About this task :: Where the records below show the word "hexagonal" in a line, please copy that line.

Material for this exercise ::
# Neural-network predictions for possibly hypothetical materials (not simulated directly)

With ML-r2SCAN+U, we obtain for CuPd3O4 (space group Pnnm) a maximum sphere-projected spin moment of 0.6 μ_B.

With ML-DD-r2SCANH with spin-orbit coupling, we obtain for orthorhombic Bi$_2$P$_4$Se$_{13}$ (space group C222$_1$, orthorhombic) a DD-r2SCANH minimum direct gap minus fundamental gap of 0.05 eV.

With ML-r2SCAN, we obtain for tetragonal Rb$_2$CoF$_4$ (space group P$\bar{4}$, tetragonal) a J$_s$ of 0.00 T.

With ML-r2SCAN+U, we obtain for orthorhombic Hg$_6$Mn$_5$O$_{16}$ (space group Cmce, orthorhombic) a stiffness coefficient c$_{12}$ of 103 GPa.

With ML-r2SCAN+U, we obtain for tetragonal CdMnWO$_6$ (space group P4$_2$nm, tetragonal) a vibrational contribution to the free energy at 200 K of 60 meV per atom.

Calculations on DyFe6Cu6 (space group Immm) with ML-r2SCAN yield a T$_{vis}$ of a 10 nm film of 25 %.

With ML-r2SCAN, we obtain for tetragonal Ca$_2$ZrOs$_2$ (space group I4/mmm, tetragonal) an interband contribution to ε$_2$ at 3 eV of 13.

Calculations on amorphous S61Hf39 oxide with ML-r2SCAN with HSE06's shift (remark: a learned potential made the glass; this method failed a lab check) yield a refractive index at a wavelength of 633 nm of 1.72.

Calculations on tetragonal Mn$_5$CoRu$_4$ (space group P4/mmm, tetragonal) with ML-r2SCAN yield an energy of cohesion of 4.7 eV atom⁻¹.

With ML-r2SCAN, we obtain for hexagonal Sc$_5$ZrRu$_6$ (space group P6$_3$/mcm, hexagonal) a ρλ product along the least favorable axis of 11 ×10⁻¹⁶ Ω m².

With ML-r2SCAN, we obtain for La3Mn4Al7 (space group C2/m) an interband contribution to ε$_2$ at 1.25 eV of 37.

Calculations on LaY3Er4O12 (space group Pm) with ML-HSE06 yield a double refraction of 0.05.

With ML-r2SCAN, we obtain for Sc4RuAl3 (space group Pmm2) a mean imaginary part of the interband dielectric function from 800 to 2500 nm of 37.

Calculations on YMg4Ti2InO12 (space group P-3c1) with ML-r2SCAN shifted to the HSE06 gap yield a refractive index at 589 nm (E ⊥ c) of 2.2.

Calculations on Rb2NaBiF6 (space group P1) with ML-r2SCAN shifted to the HSE06 gap + SOC yield a direct absorption onset at α = 10 μm⁻¹ of 5.8 eV.

With ML-r2SCAN+rVV10, we obtain for amorphous Ge36Sb20Nb28S16 (remark: a learned potential made the glass) an average coordination number of 6.

Calculations on ZnNiRuO4 (space group P4122) with ML-HSE06 yield an optical reflectivity at photon energies below E$_g$ of 0.16.

With ML-r2SCAN shifted to the HSE06 gap, we obtain for NiZn2TeO6 (space group C2/c) a direct absorption onset at α = 1 μm⁻¹ of 3.6 eV.

Calculations on tetragonal CrCuSiAs (space group P4/nmm, tetragonal) with ML-r2SCAN yield a spectral width of the hyperbolic regime of 0.00 eV.

With ML-PBEsol, we obtain for hexagonal Nb$_4$VC$_6$ (space group P$\bar{6}$c2, hexagonal) an unsigned degree of spin polarisation at E$_F$ of 3 %.

Calculations on tetragonal ZnSn$_2$Sb$_2$ (space group P4/mmm, tetragonal) with ML-r2SCAN+rVV10 yield a reflectance at a wavelength of 633 nm of 73 %.

Calculations on monoclinic Zn$_2$GaNbO$_6$ (space group P2$_1$/c, monoclinic) with ML-r2SCAN shifted to the HSE06 gap yield an estimated blueshift of the absorption onset from the bandgap of 0.16 eV.

With ML-r2SCAN+rVV10 and r2SCAN, we obtain for monoclinic Na$_6$Sn$_2$S$_7$ (space group C2/c, monoclinic) an I$_{IR}$ of the strongest band of 468 km/mol.

Calculations on orthorhombic BaCaPdF$_6$ (space group Aea2, orthorhombic) with ML-r2SCAN shifted to the HSE06 gap yield a V-number of 58.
ML estimates (not first-principles results)

β-Al0.75Ga1.25O3/β-Al0.5In0.5GaO3 on β-Al1.25Ga0.75O3(010) by an ML model of a dielectric-dependent hybrid with spin–orbit coupling (remark: this method failed a lab check) → conduction band offset E_c(second layer) − E_c(first layer) -1.05 eV
K0.5Ag0.5SbO3/KNbO3 on SrSnO3(001) by an ML model of a dielectric-dependent hybrid with spin–orbit coupling (remark: this method failed a lab check) → conduction band offset E_c(second layer) − E_c(first layer) 1.38 eV
strontium titanate/BaxCa1−xTiO3 (x = 0.5) heterostructure, strained to BaTiO3 (001) by an ML model of a dielectric-dependent hybrid with spin–orbit coupling (remark: this method failed a lab check) → conduction band offset E_c(second layer) − E_c(first layer) -0.13 eV
BaxPb1−xTiO3 (x = 0.5)/KTaxNb1−xO3 (x = 0.5) heterostructure, strained to K0.5Na0.5Nb0.5Sb0.5O3 (001) by an ML model of a dielectric-dependent hybrid with spin–orbit coupling (remark: this method failed a lab check) → conduction band offset E_c(second layer) − E_c(first layer) -0.17 eV
bismuth scandate/lanthanum indate heterostructure, strained to La0.5Y0.5Al0.25Sc0.75O3 (001) by an ML model of a dielectric-dependent hybrid with spin–orbit coupling (remark: this method failed a lab check) → conduction band offset E_c(second layer) − E_c(first layer) 0.73 eV
β-AlIn0.5Sc0.5O3/β-Al0.25Ga1.75O3 on β-Ga2O3(010) by an ML model of a dielectric-dependent hybrid with spin–orbit coupling (remark: this method failed a lab check) → conduction band offset E_c(second layer) − E_c(first layer) -0.63 eV
YGaxLu1−xO3 (x = 0.25)/LaAlxLu1−xO3 (x = 0.75) heterostructure, strained to PbTiO3 (001) by an ML model of a dielectric-dependent hybrid with spin–orbit coupling (remark: this method failed a lab check) → conduction band offset E_c(second layer) − E_c(first layer) -0.10 eV
SrxPb1−xHfO3 (x = 0.5)/LaxBi1−xScO3 (x = 0.5) heterostructure, strained to SrZr0.5Hf0.5O3 (001) by an ML model of a dielectric-dependent hybrid with spin–orbit coupling (remark: this method failed a lab check) → conduction band offset E_c(second layer) − E_c(first layer) -0.53 eV
KTaxSb1−xO3 (x = 0.25)/BaxPb1−xTiO3 (x = 0.5) heterostructure, strained to KTa0.75Sb0.25O3 (001) by an ML model of a dielectric-dependent hybrid with spin–orbit coupling (remark: this method failed a lab check) → conduction band offset E_c(second layer) − E_c(first layer) 0.94 eV
BaZr0.25Ti0.75O3/Ba0.5Sr0.5ZrO3 on LaYO3(001) by an ML model of a dielectric-dependent hybrid with spin–orbit coupling (remark: this method failed a lab check) → conduction band offset E_c(second layer) − E_c(first layer) 1.75 eV
β-AlxIn1−xGaO3 (x = 0.75)/β-(AlxGa1−x)2O3 (x = 0.625) heterostructure, strained to β-Al0.5In0.25Ga1.25O3 (010) by an ML model of a dielectric-dependent hybrid with spin–orbit coupling (remark: this method failed a lab check) → conduction band offset E_c(second layer) − E_c(first layer) 0.75 eV
lanthanum gallate/CaSnxGe1−xO3 (x = 0.5) heterostructure, strained to CaTiO3 (001) by an ML model of a dielectric-dependent hybrid with spin–orbit coupling (remark: this method failed a lab check) → conduction band offset E_c(second layer) − E_c(first layer) -1.43 eV
β-Al1.25In0.25Ga0.5O3/β-Al0.5Ga1.5O3 on β-Al0.25Ga1.75O3(−201) by an ML model of a dielectric-dependent hybrid with spin–orbit coupling (remark: this method failed a lab check) → conduction band offset E_c(second layer) − E_c(first layer) -0.43 eV
strontium germanate/strontium titanate heterostructure, strained to PbTiO3 (001) by an ML model of a dielectric-dependent hybrid with spin–orbit coupling (remark: this method failed a lab check) → conduction band offset E_c(second layer) − E_c(first layer) 1.40 eV
LaxY1−xScO3 (x = 0.5)/lead hafnate heterostructure, strained to Ba0.5Pb0.5Hf0.75Sn0.25O3 (001) by an ML model of a dielectric-dependent hybrid with spin–orbit coupling (remark: this method failed a lab check) → conduction band offset E_c(second layer) − E_c(first layer) -1.78 eV
Ba0.5Sr0.5Hf0.25Ti0.75O3/LaAl0.75Y0.25O3 on PrScO3(001) by an ML model of a dielectric-dependent hybrid with spin–orbit coupling (remark: this method failed a lab check) → conduction band offset E_c(second layer) − E_c(first layer) 2.57 eV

Task output ::
With ML-r2SCAN, we obtain for hexagonal Sc$_5$ZrRu$_6$ (space group P6$_3$/mcm, hexagonal) a ρλ product along the least favorable axis of 11 ×10⁻¹⁶ Ω m².
With ML-PBEsol, we obtain for hexagonal Nb$_4$VC$_6$ (space group P$\bar{6}$c2, hexagonal) an unsigned degree of spin polarisation at E$_F$ of 3 %.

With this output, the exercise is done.